Assignment → In the records that follow, find the line with "nearest-neighbor distance of O in the bulk: 1.89"; from there, retype every line exactly through the line with "q_Löwdin(O), bulk, defect charge +1: -0.66 e", which also belongs to the answer.

[Dataset records]
______
Calculated properties

ruthenium (space group P63/mmc, no. 194), O interstitial at the 1/3⟨11-20⟩(0001) edge dislocation, Burgers vector 1/3⟨11-20⟩, line along ⟨1-100⟩, glide plane (0001), one defect per 9.3 Å of line
functional: DFT-PBEsol
nearest-neighbor distance of O in the bulk: 1.86 Å
Löwdin charge of O in the bulk: -0.47 e

rhodium (space group Fm-3m, no. 225), O_i at the 1/2⟨110⟩ 60° dislocation, Burgers vector 1/2⟨110⟩, line along ⟨110⟩, glide plane (111), one defect per 8.0 Å of line
functional: DFT-PBEsol
nearest-neighbor distance of O in the bulk: 1.89 Å
Löwdin charge of O in the bulk: -0.52 e

tantalum (space group Im-3m, no. 229), 1/2⟨111⟩ screw dislocation with an O interstitial, Burgers vector 1/2⟨111⟩, line along ⟨111⟩, one defect per 8.5 Å of line
functional: DFT-PBEsol
shortest bond length of O at the dislocation core: 2.07 Å
Löwdin Q(O), core site: -0.49 e
distance of the lowest-energy site from the dislocation core centre: 3.8 Å
excess Voronoi cell volume at its preferred segregation site in the solute-free core: 1.2 %

silicon (space group Fd-3m, no. 227), interstitial oxygen atom at a 90° Shockley partial dislocation, Burgers vector 1/6⟨112⟩, line along ⟨110⟩, glide plane (111), core structure: glide set, with the single-period reconstruction, one defect per 15.4 Å of line
functional: DFT (r2SCAN)
nearest-neighbor distance of O in bulk, q = 0: 1.61 Å
q_Löwdin(O), bulk, defect charge 0: -0.81 e
relaxation volume Ω_rel in the bulk for charge state 0: 12.3 Å^3

silicon carbide (space group P63mc, no. 186), O_C at the Si-core 90° Shockley partial in the basal plane, 4H polytype, Burgers vector 1/3⟨1-100⟩, line along ⟨11-20⟩, glide plane (0001), core structure: glide set, with the double-period reconstruction, one defect per 12.3 Å of line
functional: DFT (r2SCAN)
nearest-neighbor distance of O in bulk, q = +2: 2 Å
q_Löwdin(O), bulk, defect charge +2: -0.68 e

gallium nitride (space group P63mc, no. 186), N-site O at an a+c mixed threading dislocation (TMD), Burgers vector 1/3⟨11-23⟩, line along [0001], glide plane (1-100), lowest core structure found, one defect per 10.4 Å of line
functional: DFT (r2SCAN)
nearest-neighbor distance of O in bulk, q = +1: 2.03 Å
q_Löwdin(O), bulk, defect charge +1: -0.66 e

molybdenum (space group Im-3m, no. 229), O_i at the ⟨100⟩ edge dislocation, Burgers vector ⟨100⟩, line along ⟨011⟩, glide plane (011), one defect per 8.9 Å of line
functional: DFT-PBEsol
nearest-neighbor distance of O in the bulk: 1.93 Å
Löwdin charge of O in the bulk: -0.56 e

germanium (space group Fd-3m, no. 227), interstitial oxygen atom at a 30° Shockley partial dislocation, Burgers vector 1/6⟨112⟩, line along ⟨110⟩, glide plane (111), core structure: glide set, with its core atoms paired along the line, one defect per 16.1 Å of line
functional: DFT (r2SCAN)
O nearest-neighbour distance at the dislocation core (q = 0): 1.79 Å
Loewdin partial charge of the oxygen atom at the dislocation core, for overall defect charge 0: -0.73 e
distance of the lowest-energy site from the dislocation core centre, charge state 0: 2.4 Å
excess Voronoi volume of its most stable site in the clean dislocation core, for charge state 0: 5.2 %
______
Response to the task →
nearest-neighbor distance of O in the bulk: 1.89 Å
Löwdin charge of O in the bulk: -0.52 e

tantalum (space group Im-3m, no. 229), 1/2⟨111⟩ screw dislocation with an O interstitial, Burgers vector 1/2⟨111⟩, line along ⟨111⟩, one defect per 8.5 Å of line
functional: DFT-PBEsol
shortest bond length of O at the dislocation core: 2.07 Å
Löwdin Q(O), core site: -0.49 e
distance of the lowest-energy site from the dislocation core centre: 3.8 Å
excess Voronoi cell volume at its preferred segregation site in the solute-free core: 1.2 %

silicon (space group Fd-3m, no. 227), interstitial oxygen atom at a 90° Shockley partial dislocation, Burgers vector 1/6⟨112⟩, line along ⟨110⟩, glide plane (111), core structure: glide set, with the single-period reconstruction, one defect per 15.4 Å of line
functional: DFT (r2SCAN)
nearest-neighbor distance of O in bulk, q = 0: 1.61 Å
q_Löwdin(O), bulk, defect charge 0: -0.81 e
relaxation volume Ω_rel in the bulk for charge state 0: 12.3 Å^3

silicon carbide (space group P63mc, no. 186), O_C at the Si-core 90° Shockley partial in the basal plane, 4H polytype, Burgers vector 1/3⟨1-100⟩, line along ⟨11-20⟩, glide plane (0001), core structure: glide set, with the double-period reconstruction, one defect per 12.3 Å of line
functional: DFT (r2SCAN)
nearest-neighbor distance of O in bulk, q = +2: 2 Å
q_Löwdin(O), bulk, defect charge +2: -0.68 e

gallium nitride (space group P63mc, no. 186), N-site O at an a+c mixed threading dislocation (TMD), Burgers vector 1/3⟨11-23⟩, line along [0001], glide plane (1-100), lowest core structure found, one defect per 10.4 Å of line
functional: DFT (r2SCAN)
nearest-neighbor distance of O in bulk, q = +1: 2.03 Å
q_Löwdin(O), bulk, defect charge +1: -0.66 e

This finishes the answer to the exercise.